Among the entries below, tally each line in which the word "held" is found, then state the tally alone.

[Stored items]
>>
Relaxed surfaces of SeSc5Bi4 (R-3m)

Miller indices refer to the conventional cell with roughly a = 4.2 Å, c = 50.3 Å. A slab's termination, or an adsorbate's site, needn't be the most stable one. Unless it was free, the lattice is the bulk crystal's, which may come from another functional.

A (1 0 -1 10) slab (16 Bi, 20 Sc and 4 Se atoms), relaxed in r2SCAN+rVV10 with the first 20 atoms held:
40
Lattice="4.1479 0 0 0 20.8133 0 0 0 23.9648" pbc="T T F"
Bi 0 12.651 10.419
Sc 2.074 14.777 10.388
Bi 0 4.146 10.546
Sc 2.074 6.273 10.513
Bi 0 8.401 10.481
Sc 2.074 10.525 10.45
Se 0 16.68 10.513
Sc 2.074 2.021 10.576
Sc 2.074 18.583 10.638
Bi 0 20.709 10.607
Sc 0 16.843 13.326
Bi 2.074 10.468 13.419
Sc 0 12.592 13.389
Bi 2.074 14.717 13.358
Bi 2.074 1.963 13.545
Sc 0 4.088 13.514
Bi 2.074 6.212 13.484
Sc 0 8.34 13.452
Se 2.074 18.747 13.452
Sc 0 20.65 13.577
Bi 2.074 10.6 7.275
Bi 2.074 2.05 7.422
Bi 2.074 6.303 7.363
Bi 2.074 18.643 7.445
Sc 0 8.429 7.607
Sc 0 12.706 7.622
Se 2.074 14.685 7.586
Sc 0 4.173 7.672
Sc 0 20.766 7.751
Sc 0 16.617 7.902
Sc 2.074 18.81 16.063
Sc 2.074 14.66 16.214
Sc 2.074 1.908 16.343
Sc 2.074 10.44 16.293
Sc 2.074 6.184 16.357
Se 0 20.741 16.378
Bi 0 12.563 16.543
Bi 0 16.784 16.52
Bi 0 8.311 16.602
Bi 0 4.013 16.69

A (1 0 -1 13) slab (32 Bi, 40 Sc and 8 Se atoms), relaxed in r2SCAN+rVV10:
80
Lattice="8.2959 0 0 -2.074 23.0678 0 0 0 25.5042" pbc="T T F"
Se 6.223 22.8 7.58
Bi 6.221 18.729 7.742
Bi 2.075 19.107 7.683
Sc -0.284 20.898 8.001
Sc 4.432 20.9 8.001
Bi 2.072 14.69 8.206
Bi 6.224 14.762 8.232
Sc 0.092 16.832 8.388
Sc 4.056 16.827 8.387
Bi 2.084 10.532 8.711
Bi 6.212 10.511 8.706
Sc 4.174 12.667 8.85
Sc -0.026 12.661 8.863
Bi 2.079 6.332 9.341
Bi 6.218 6.338 9.343
Sc 0.007 8.459 9.272
Sc 4.142 8.479 9.45
Sc 0.001 0.529 10.181
Se 2.087 2.509 10.23
Se 6.209 2.509 10.23
Sc -0.002 4.408 10.165
Sc 4.15 4.432 10.191
Sc 4.147 0.756 10.629
Bi 0.051 21.568 10.749
Bi 4.097 21.569 10.748
Sc 2.075 19.366 10.785
Sc 6.22 19.355 10.857
Bi 0.001 17.274 11.238
Bi 4.146 17.269 11.239
Sc 2.068 15.129 11.284
Sc 6.228 15.125 11.282
Sc 2.084 10.905 11.749
Bi 0.001 13.032 11.734
Bi 4.147 13.032 11.72
Sc 6.211 10.905 11.751
Bi 0 8.807 12.083
Bi 4.148 8.837 12.318
Sc 2.082 6.696 12.467
Sc 6.213 6.695 12.467
Se 0 4.847 12.737
Se 4.148 4.849 12.767
Sc 2.066 3 13.037
Sc 6.23 3.001 13.037
Bi 0 0.859 13.186
Bi 4.148 0.889 13.421
Bi 2.073 19.732 13.771
Bi 6.223 19.732 13.784
Sc -0.01 21.859 13.755
Sc 4.158 21.859 13.753
Sc 0.006 17.635 14.22
Sc 4.142 17.639 14.222
Bi 2.073 15.49 14.266
Bi 6.223 15.495 14.266
Sc 4.15 13.409 14.647
Sc -0.001 13.398 14.719
Bi 2.023 11.196 14.755
Bi 6.273 11.195 14.756
Sc 0.001 8.94 14.875
Sc -0.002 5.264 15.313
Sc 4.15 5.288 15.339
Se 2.061 7.187 15.274
Se 6.235 7.187 15.274
Sc 4.147 9.167 15.323
Sc 0.006 1.217 16.055
Sc 4.141 1.237 16.233
Bi 2.069 3.364 16.163
Bi 6.226 3.358 16.161
Sc 2.1 20.103 16.641
Sc 6.196 20.097 16.655
Bi -0.01 22.232 16.793
Bi 4.158 22.253 16.798
Sc 1.982 15.932 17.116
Sc 6.314 15.937 17.117
Bi 4.146 18.002 17.272
Bi 0.002 18.074 17.299
Sc 2.358 11.866 17.503
Sc 5.938 11.864 17.503
Bi -0.001 13.657 17.821
Bi 4.149 14.035 17.762
Se 4.146 9.964 17.924

A (10-17) slab (32 Bi, 40 Sc and 8 Se atoms), relaxed in r2SCAN+rVV10:
80
Lattice="8.2959 0 0 -2.074 18.9755 0 0 0 27.7911" pbc="T T F"
Se 0.001 0.347 7.704
Bi 4.148 3.866 7.92
Bi -0.001 4.234 8.037
Sc 1.825 2.11 8.297
Sc 6.471 2.108 8.298
Bi 0.002 8.187 8.454
Bi 4.146 8.256 8.484
Sc 2.171 6.122 8.564
Sc 6.124 6.124 8.564
Bi -0.008 12.402 9.104
Bi 4.155 12.375 9.114
Sc 6.251 10.248 9.172
Sc 2.045 10.257 9.17
Sc 2.082 14.386 9.832
Sc 6.213 14.421 9.805
Bi 0.048 16.564 9.766
Bi 4.1 16.571 9.763
Sc 6.225 18.544 10.294
Sc 2.071 18.579 10.581
Se 2.072 1.573 10.847
Se 6.223 1.572 10.848
Sc 4.148 3.471 11.096
Sc 0 3.479 11.181
Bi 2.081 5.583 11.369
Bi 6.215 5.583 11.368
Sc 0 7.713 11.486
Sc 4.148 7.699 11.571
Bi 2.074 9.764 12.024
Bi 6.221 9.764 12.026
Sc 0.001 11.892 12.149
Sc 4.147 11.89 12.154
Bi 2.075 13.949 12.688
Bi 6.221 13.954 12.662
Sc -0.006 16.08 12.806
Sc 4.154 16.081 12.805
Bi 6.222 18.153 13.257
Bi 2.073 18.14 13.385
Sc 2.06 1.32 13.553
Sc 6.235 1.32 13.554
Se 0 3.173 13.931
Se 4.148 3.173 13.86
Sc 2.088 5.027 14.238
Sc 6.209 5.027 14.237
Bi 0.001 7.183 14.406
Bi 4.148 7.169 14.534
Sc 2.08 9.243 14.985
Sc 6.216 9.241 14.986
Bi -0.001 11.373 15.103
Bi 4.149 11.369 15.129
Sc 2.073 13.431 15.642
Sc 6.223 13.432 15.637
Bi 0 15.559 15.767
Bi 4.148 15.558 15.765
Sc 6.222 17.624 16.22
Sc 2.074 17.609 16.305
Bi 2.067 0.764 16.422
Bi 6.229 0.764 16.423
Sc 4.148 2.868 16.61
Sc 0 2.876 16.695
Se 2.076 4.774 16.944
Se 6.22 4.775 16.943
Sc 0.003 6.743 17.21
Sc 4.145 6.779 17.497
Bi 2.026 8.758 18.025
Bi 6.27 8.751 18.028
Sc -0.008 10.937 17.959
Sc 4.156 10.901 17.986
Sc 0.029 15.065 18.621
Sc 4.119 15.075 18.619
Bi 2.082 12.921 18.687
Bi 6.215 12.947 18.677
Sc 1.977 0.225 19.227
Sc 6.319 0.223 19.227
Bi 2.072 17.135 19.337
Bi 6.224 17.066 19.307
Sc 2.323 4.237 19.494
Sc 5.973 4.239 19.493
Bi 4.149 2.113 19.755
Bi 0 2.481 19.871
Se 4.147 6 20.087

A (1 0 -1 13) slab (16 Bi, 20 Sc and 4 Se atoms), relaxed in r2SCAN+rVV10 with the first 15 atoms held:
40
Lattice="4.1479 0 0 -2.074 23.0678 0 0 0 25.3858" pbc="T T F"
Sc 2.074 19.379 10.823
Bi 0 17.276 11.123
Sc 2.074 15.17 11.427
Bi 0 13.064 11.73
Sc 2.074 10.961 12.031
Bi 0 8.856 12.332
Sc 2.074 6.752 12.634
Se 0 4.848 12.752
Sc 2.074 2.944 12.87
Bi 0 0.84 13.172
Sc 0 21.803 13.474
Bi 2.074 19.7 13.774
Sc 0 17.594 14.078
Bi 2.074 15.488 14.381
Sc 0 13.385 14.682
Se 2.074 22.965 7.59
Bi 2.074 19.029 7.734
Sc 0 21.264 7.81
Bi 2.074 14.782 8.313
Sc 0 16.943 8.27
Bi 2.074 10.584 8.916
Sc 0 12.714 8.878
Bi 2.074 6.423 9.464
Sc 0 8.542 9.492
Sc 0 0.593 10.128
Se 2.074 2.549 10.131
Sc 0 4.474 10.165
Bi 0 21.525 10.625
Bi 2.074 11.171 15.035
Sc 0 8.963 15.136
Sc 0 5.25 15.329
Se 2.074 7.151 15.421
Sc 0 1.211 16.011
Bi 2.074 3.309 16.052
Sc 2.074 20.182 16.602
Bi 0 22.26 16.618
Sc 2.074 16.118 17.184
Bi 0 18.147 17.216
Sc 2.074 12.185 17.66
Bi 0 14.067 17.908

A (10-17) slab (16 Bi, 20 Sc and 4 Se atoms), relaxed in r2SCAN+rVV10 with the first 15 atoms held:
40
Lattice="4.1479 0 0 -2.074 18.9755 0 0 0 27.3727" pbc="T T F"
Bi 2.074 5.553 11.389
Sc 0 7.657 11.688
Bi 2.074 9.761 11.987
Sc 0 11.868 12.284
Bi 2.074 13.975 12.581
Sc 0 16.078 12.88
Bi 2.074 18.183 13.179
Sc 2.074 1.312 13.477
Se 0 3.173 13.896
Sc 2.074 5.035 14.314
Bi 0 7.14 14.612
Sc 2.074 9.244 14.911
Bi 0 11.348 15.21
Sc 2.074 13.455 15.507
Bi 0 15.562 15.804
Se 0 0.325 7.713
Bi 0 4.067 8.015
Sc 2.074 1.934 8.155
Sc 2.074 6.081 8.572
Bi 0 8.191 8.582
Sc 2.074 10.214 9.147
Bi 0 12.334 9.17
Sc 2.074 14.357 9.741
Bi 0 16.472 9.802
Sc 2.074 18.505 10.203
Se 2.074 1.587 10.775
Sc 0 3.501 11.09
Sc 2.074 17.659 16.175
Bi 2.074 0.79 16.372
Sc 0 2.892 16.703
Se 2.074 4.756 16.929
Sc 0 6.67 17.448
Bi 2.074 8.695 18.109
Sc 0 10.886 18.06
Bi 2.074 12.96 18.621
Sc 0 15.11 18.647
Sc 2.074 0.336 19.199
Bi 2.074 17.189 19.256
Sc 2.074 4.424 19.473
Bi 0 2.441 19.838

A (10-14) slab (12 Bi, 15 Sc and 3 Se atoms), relaxed in r2SCAN+rVV10:
30
Lattice="4.1479 0 0 0 17.6849 0 0 0 27.2309" pbc="T T F"
Bi 2.074 1.198 7.811
Sc 0 17.088 8.278
Sc 0 3.055 8.943
Bi 2.074 5.056 9.258
Sc 0 6.934 10.234
Se 0 15.787 10.404
Bi 2.074 8.974 10.651
Sc 2.074 17.528 11.04
Bi 0 1.908 11.563
Sc 0 10.837 11.645
Bi 2.074 12.885 12.083
Sc 2.074 3.891 12.25
Bi 0 5.895 12.9
Sc 0 14.846 12.919
Sc 2.074 7.87 13.615
Se 2.074 16.712 13.615
Sc 0 0.893 14.312
Bi 0 9.844 14.331
Sc 2.074 11.848 14.981
Bi 2.074 2.854 15.148
Sc 0 4.902 15.586
Bi 0 13.831 15.668
Sc 2.074 15.896 16.19
Bi 2.074 6.765 16.579
Se 0 17.637 16.827
Sc 0 8.805 16.997
Bi 2.074 10.683 17.973
Sc 0 12.684 18.288
Sc 0 16.336 18.953
Bi 2.074 14.541 19.42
<<
• [TASK ANSWER] 3